• _PROBLEM DESCRIPTION_
Check each line of the material below for the string "RPBE" and reply with how many have it, nothing more.

____ INPUT DATA

monoclinic Ta2Mo2C3 (space group C2/m)
functional: r²SCAN
√⟨u²⟩ per Cartesian component for Ta at 0 K: 0.027 angstrom
√⟨u²⟩ per Cartesian component for Mo at 0 K: 0.032 angstrom
√⟨u²⟩ per Cartesian component for C at 0 K: 0.049 angstrom

orthorhombic Sr3AcMn2O8 (space group Amm2)
functional: r2SCAN+U
√⟨u²⟩ per Cartesian component for Sr at 0 K: 0.039 angstrom
√⟨u²⟩ per Cartesian component for Mn at 0 K: 0.035 angstrom
√⟨u²⟩ per Cartesian component for Ac at 0 K: 0.028 angstrom
√⟨u²⟩ per Cartesian component for O at 0 K: 0.059 angstrom

orthorhombic MnSbO4 (space group Cmmm)
functional: r2SCAN+U
√⟨u²⟩ per Cartesian component for Mn at 0 K: 0.038 angstrom
√⟨u²⟩ per Cartesian component for Sb at 0 K: 0.029 angstrom
√⟨u²⟩ per Cartesian component for O at 0 K: 0.054 angstrom

rhombohedral ZnGaPS (space group R3m)
functional: r²SCAN
√⟨u²⟩ per Cartesian component for Zn at 0 K: 0.047 angstrom
√⟨u²⟩ per Cartesian component for Ga at 0 K: 0.042 angstrom
√⟨u²⟩ per Cartesian component for P at 0 K: 0.047 angstrom
√⟨u²⟩ per Cartesian component for S at 0 K: 0.049 angstrom

cubic ordered Mg0.25Cd0.75Se (space group P-43m)
functional: r2SCAN+rVV10
√⟨u²⟩ per Cartesian component for Mg at 0 K: 0.062 angstrom
√⟨u²⟩ per Cartesian component for Cd at 0 K: 0.048 angstrom
√⟨u²⟩ per Cartesian component for Se at 0 K: 0.046 angstrom

monoclinic copper(II) tetrachloroaluminate (CuAl2Cl8) (space group P21/c)
functional: r2SCAN+rVV10
√⟨u²⟩ per Cartesian component for Cu at 0 K: 0.057 angstrom
√⟨u²⟩ per Cartesian component for Al at 0 K: 0.060 angstrom
√⟨u²⟩ per Cartesian component for Cl at 0 K: 0.068 angstrom

rhombohedral Mg2NiWO6 (space group R3)
functional: r2SCAN+U
√⟨u²⟩ per Cartesian component for Mg at 0 K: 0.050 angstrom
√⟨u²⟩ per Cartesian component for Ni at 0 K: 0.039 angstrom
√⟨u²⟩ per Cartesian component for W at 0 K: 0.026 angstrom
√⟨u²⟩ per Cartesian component for O at 0 K: 0.053 angstrom

cubic TiFeRuGe (space group F-43m)
functional: r²SCAN
√⟨u²⟩ per Cartesian component for Ti at 0 K: 0.038 angstrom
√⟨u²⟩ per Cartesian component for Fe at 0 K: 0.037 angstrom
√⟨u²⟩ per Cartesian component for Ru at 0 K: 0.030 angstrom
√⟨u²⟩ per Cartesian component for Ge at 0 K: 0.036 angstrom

monoclinic YVF5 (space group C2/c)
functional: r2SCAN+U
√⟨u²⟩ per Cartesian component for Y at 0 K: 0.036 angstrom
√⟨u²⟩ per Cartesian component for V at 0 K: 0.041 angstrom
√⟨u²⟩ per Cartesian component for F at 0 K: 0.070 angstrom

orthorhombic chromium antimony triselenide (CrSbSe3) (space group Pnma)
functional: r2SCAN+rVV10
√⟨u²⟩ per Cartesian component for Cr at 0 K: 0.043 angstrom
√⟨u²⟩ per Cartesian component for Sb at 0 K: 0.044 angstrom
√⟨u²⟩ per Cartesian component for Se at 0 K: 0.042 angstrom

Ga7AlAs8 (space group F-43m)
functional: r²SCAN
√⟨u²⟩ per Cartesian component for Ga at 0 K: 0.043 angstrom
√⟨u²⟩ per Cartesian component for Al at 0 K: 0.051 angstrom
√⟨u²⟩ per Cartesian component for As at 0 K: 0.040 angstrom

tetragonal La2MgNi2 (space group P4/mbm)
functional: r²SCAN
√⟨u²⟩ per Cartesian component for La at 0 K: 0.041 angstrom
√⟨u²⟩ per Cartesian component for Mg at 0 K: 0.065 angstrom
√⟨u²⟩ per Cartesian component for Ni at 0 K: 0.060 angstrom

monoclinic AgAuS4 (space group P2/c)
functional: r²SCAN
√⟨u²⟩ per Cartesian component for Ag at 0 K: 0.052 angstrom
√⟨u²⟩ per Cartesian component for Au at 0 K: 0.035 angstrom
√⟨u²⟩ per Cartesian component for S at 0 K: 0.053 angstrom

NiPO4 (space group Pnma)
functional: r2SCAN+U
√⟨u²⟩ per Cartesian component for Ni at 0 K: 0.038 angstrom
√⟨u²⟩ per Cartesian component for P at 0 K: 0.040 angstrom
√⟨u²⟩ per Cartesian component for O at 0 K: 0.056 angstrom

Ca5N2S2 (space group C2/m)
functional: r²SCAN
√⟨u²⟩ per Cartesian component for Ca at 0 K: 0.051 angstrom
√⟨u²⟩ per Cartesian component for N at 0 K: 0.062 angstrom
√⟨u²⟩ per Cartesian component for S at 0 K: 0.053 angstrom

tetragonal Sr4BiNTe (space group I4mm)
functional: r2SCAN+rVV10
√⟨u²⟩ per Cartesian component for Sr at 0 K: 0.046 angstrom
√⟨u²⟩ per Cartesian component for Bi at 0 K: 0.036 angstrom
√⟨u²⟩ per Cartesian component for N at 0 K: 0.063 angstrom
√⟨u²⟩ per Cartesian component for Te at 0 K: 0.042 angstrom

Bi(SeO3)Cl (space group Pnma)
functional: r²SCAN
√⟨u²⟩ per Cartesian component for Bi at 0 K: 0.035 angstrom
√⟨u²⟩ per Cartesian component for Se at 0 K: 0.042 angstrom
√⟨u²⟩ per Cartesian component for Cl at 0 K: 0.068 angstrom
√⟨u²⟩ per Cartesian component for O at 0 K: 0.064 angstrom

trigonal NiTi3S6 (space group P-31c)
functional: r²SCAN
√⟨u²⟩ per Cartesian component for Ni at 0 K: 0.048 angstrom
√⟨u²⟩ per Cartesian component for Ti at 0 K: 0.046 angstrom
√⟨u²⟩ per Cartesian component for S at 0 K: 0.047 angstrom

monoclinic K2Mg(SO4)2·6H2O (space group P21/c)
functional: r²SCAN
√⟨u²⟩ per Cartesian component for K at 0 K: 0.069 angstrom
√⟨u²⟩ per Cartesian component for Mg at 0 K: 0.058 angstrom
√⟨u²⟩ per Cartesian component for H at 0 K: 0.136 angstrom
√⟨u²⟩ per Cartesian component for S at 0 K: 0.050 angstrom
√⟨u²⟩ per Cartesian component for O at 0 K: 0.073 angstrom

hexagonal Na3Ca3InP4 (space group P63mc)
functional: r²SCAN
√⟨u²⟩ per Cartesian component for Na at 0 K: 0.078 angstrom
√⟨u²⟩ per Cartesian component for Ca at 0 K: 0.058 angstrom
√⟨u²⟩ per Cartesian component for In at 0 K: 0.039 angstrom
√⟨u²⟩ per Cartesian component for P at 0 K: 0.057 angstrom

monoclinic niobium triselenide (NbSe3) (space group P21/m)
functional: r2SCAN+rVV10
√⟨u²⟩ per Cartesian component for Nb at 0 K: 0.035 angstrom
√⟨u²⟩ per Cartesian component for Se at 0 K: 0.040 angstrom

rhombohedral ordered MgTe0.25Se0.75 (space group R3m)
functional: r2SCAN+rVV10
√⟨u²⟩ per Cartesian component for Mg at 0 K: 0.061 angstrom
√⟨u²⟩ per Cartesian component for Te at 0 K: 0.044 angstrom
√⟨u²⟩ per Cartesian component for Se at 0 K: 0.047 angstrom

cubic TiMnCoSi (space group F-43m)
functional: r²SCAN
√⟨u²⟩ per Cartesian component for Ti at 0 K: 0.037 angstrom
√⟨u²⟩ per Cartesian component for Mn at 0 K: 0.035 angstrom
√⟨u²⟩ per Cartesian component for Co at 0 K: 0.036 angstrom
√⟨u²⟩ per Cartesian component for Si at 0 K: 0.044 angstrom

hexagonal HoPt2In (space group P63/mmc)
functional: r²SCAN
√⟨u²⟩ per Cartesian component for Ho at 0 K: 0.033 angstrom
√⟨u²⟩ per Cartesian component for Pt at 0 K: 0.033 angstrom
√⟨u²⟩ per Cartesian component for In at 0 K: 0.037 angstrom

monoclinic CsNa2Cl3·2H2O (space group C2/c)
functional: r²SCAN
√⟨u²⟩ per Cartesian component for Cs at 0 K: 0.053 angstrom
√⟨u²⟩ per Cartesian component for Na at 0 K: 0.074 angstrom
√⟨u²⟩ per Cartesian component for O at 0 K: 0.080 angstrom
√⟨u²⟩ per Cartesian component for H at 0 K: 0.149 angstrom
√⟨u²⟩ per Cartesian component for Cl at 0 K: 0.067 angstrom

Ca3MgSn2 (space group Ibam)
functional: r²SCAN
√⟨u²⟩ per Cartesian component for Ca at 0 K: 0.058 angstrom
√⟨u²⟩ per Cartesian component for Mg at 0 K: 0.064 angstrom
√⟨u²⟩ per Cartesian component for Sn at 0 K: 0.042 angstrom

orthorhombic yttrium orthoaluminate (YAlO3) (space group Pnma)
functional: r²SCAN
√⟨u²⟩ per Cartesian component for Y at 0 K: 0.034 angstrom
√⟨u²⟩ per Cartesian component for Al at 0 K: 0.041 angstrom
√⟨u²⟩ per Cartesian component for O at 0 K: 0.051 angstrom

Tm2O2(CN2) (space group P-3m1)
functional: r²SCAN
√⟨u²⟩ per Cartesian component for Tm at 0 K: 0.029 angstrom
√⟨u²⟩ per Cartesian component for C at 0 K: 0.056 angstrom
√⟨u²⟩ per Cartesian component for O at 0 K: 0.051 angstrom
√⟨u²⟩ per Cartesian component for N at 0 K: 0.063 angstrom

otavite (CdCO3) (space group R-3c)
functional: r²SCAN
√⟨u²⟩ per Cartesian component for Cd at 0 K: 0.039 angstrom
√⟨u²⟩ per Cartesian component for C at 0 K: 0.052 angstrom
√⟨u²⟩ per Cartesian component for O at 0 K: 0.062 angstrom

Gd2W2O9 (space group P21/c)
functional: r²SCAN
√⟨u²⟩ per Cartesian component for Gd at 0 K: 0.032 angstrom
√⟨u²⟩ per Cartesian component for W at 0 K: 0.027 angstrom
√⟨u²⟩ per Cartesian component for O at 0 K: 0.055 angstrom

orthorhombic SrGa2Se2S2 (space group Cccm)
functional: r2SCAN+rVV10
√⟨u²⟩ per Cartesian component for Sr at 0 K: 0.047 angstrom
√⟨u²⟩ per Cartesian component for Ga at 0 K: 0.044 angstrom
√⟨u²⟩ per Cartesian component for Se at 0 K: 0.044 angstrom
√⟨u²⟩ per Cartesian component for S at 0 K: 0.053 angstrom

Li4Be3(PO4)3Br sodalite
functional: r²SCAN
√⟨u²⟩ per Cartesian component for Li at 0 K: 0.085 angstrom
√⟨u²⟩ per Cartesian component for Be at 0 K: 0.059 angstrom
√⟨u²⟩ per Cartesian component for P at 0 K: 0.039 angstrom
√⟨u²⟩ per Cartesian component for O at 0 K: 0.055 angstrom
√⟨u²⟩ per Cartesian component for Br at 0 K: 0.052 angstrom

Computed values

DFT-LDA run on S4 Sn1 V1(001) (space group #14), 6.2 Å thick layer finished: max. atomic spin moment m_s = 1.094 Bohr magnetons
First-principles data

| Formula | Case | Functional | Remark | E_elec(products) − E_elec(reactants) [eV] | Free energy of reaction, ΔGr, at 200 °C and a partial pressure of 1 bar for each gas [eV] | Free energy of reaction, ΔGr, at 300 °C and a partial pressure of 1 bar for each gas [eV] | Free energy of reaction, ΔGr, at 400 °C and a partial pressure of 1 bar for each gas [eV] |
|---|---|---|---|---|---|---|---|
| reaction Co(CH2CHCH2)(CO)3(g) + 2 SiH4(g) → CoSi2(s) + 3/4 CH3CHCH2(g) + 3/8 C2H4(g) + 3 CO(g) + 7/2 H2(g) | - | r2SCAN+rVV10//rev-vdW-DF2 | this method missed its lab check, putting depositions too far uphill | 0.52 | -2.49 | -3.07 | -3.65 |
| the reaction Ru(CO)5(g) + 5 N2O(g) → Ru(s) + 5 CO2(g) + 5 N2(g) | - | r2SCAN+rVV10//rev-vdW-DF2 | this method missed its lab check, putting depositions too far uphill | -14.59 | -17.09 | -17.57 | -18.06 |
| reaction Rh(acac)3(g) + 3/2 CH3CH2OH(g) → Rh(s) + 3 Hacac(g) + 3/2 CH3CHO(g) | Hacac: acetylacetone (enol), acac: acetylacetonate | optB88-vdW//rev-vdW-DF2 | this method missed its lab check, putting depositions too far uphill | 0.80 | -1.28 | -1.65 | -2.02 |
| reaction Mo(CH2CHCHCH2)3(g) + 16/3 O3(g) → Mo(s) + CH2CHCHCH2(g) + 8 CO2(g) + 6 H2(g) | - | optB88-vdW//rev-vdW-DF2 | this method missed its lab check, putting depositions too far uphill | -39.54 | -45.88 | -47.02 | -48.17 |
| the reaction 2 Ni(tmeda)Cl2(g) + SiH4(g) → Ni2Si(s) + 2 tmeda(g) + 4 HCl(g) | tmeda: tetramethylethylenediamine | RPBE//rev-vdW-DF2 | this method missed its lab check, putting depositions too far uphill | -0.91 | -3.44 | -3.91 | -4.38 |
| reaction Ir(acac)3(g) + 69/2 O3(g) → Ir(s) + 15 CO2(g) + 69/2 O2(g) + 21/2 H2O(g) | acac: acetylacetonate | RPBE//rev-vdW-DF2 | this method missed its lab check, putting depositions too far uphill | -122.44 | -139.06 | -142.60 | -146.06 |
| reaction 13/3 [Al(CH3)2Cl]2(g) + TiI4(g) → Al3Ti(s) + 13/3 Al(CH3)Cl2(g) + 4/3 AlI3(g) + 13 CH3(g) | - | r2SCAN+rVV10//rev-vdW-DF2 | this method missed its lab check, putting depositions too far uphill | 27.29 | 16.47 | 14.52 | 12.60 |
| the reaction 3 Ir(C2H4)2Cp(g) + 5/3 Si3H8(g) → Ir3Si5(s) + 3 CpH(g) + 6 C2H4(g) + 31/6 H2(g) | - | r2SCAN+rVV10//rev-vdW-DF2 | this method missed its lab check, putting depositions too far uphill | -6.30 | -12.40 | -13.59 | -14.76 |
| reaction Ru(acac)3(g) + 4 SiH2I2(g) → RuSi(s) + SiI4(g) + 3 CH3CHO(g) + 2 CH3CCH(g) + 2 SiI2(g) + 3 CO(g) + 9/2 H2(g) | acac: acetylacetonate | r2SCAN+rVV10//rev-vdW-DF2 | this method missed its lab check, putting depositions too far uphill | 11.25 | 2.67 | 1.09 | -0.49 |
| the reaction Nb(N(CH3)2)5(g) + Si2Cl6(g) + 1/2 H2(g) → NbSi2(s) + 5 HCN(g) + 5 CH4(g) + 6 HCl(g) | - | optB88-vdW//rev-vdW-DF2 | this method missed its lab check, putting depositions too far uphill | 10.27 | -0.48 | -2.44 | -4.40 |
| reaction 5 Mo(N(CH3)2)4(g) + 3 SiH4(g) → Mo5Si3(s) + 16 HN(CH3)2(g) + 4 CH3NCH2(g) | - | RPBE//rev-vdW-DF2 | this method missed its lab check, putting depositions too far uphill | -9.40 | -17.58 | -19.40 | -21.20 |
| the reaction Mo(C6H6)2(g) + Si2H6(g) → MoSi2(s) + 2 C6H6(g) + 3 H2(g) | - | RPBE//rev-vdW-DF2 | this method missed its lab check, putting depositions too far uphill | -3.37 | -5.09 | -5.43 | -5.76 |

First-principles data

Calculations on RbCuScF6 in P312 with DFT (r2SCAN) yield a power reflection coefficient at 589 nm of 3.745 %, a refractive index at 589 nm of 1.480, an imaginary part of the refractive index at 589 nm of 0.008, a refractive index at 193 nm of 1.503 and an imaginary part of the refractive index at 193 nm of 0.067.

________

• _OUTPUT_
4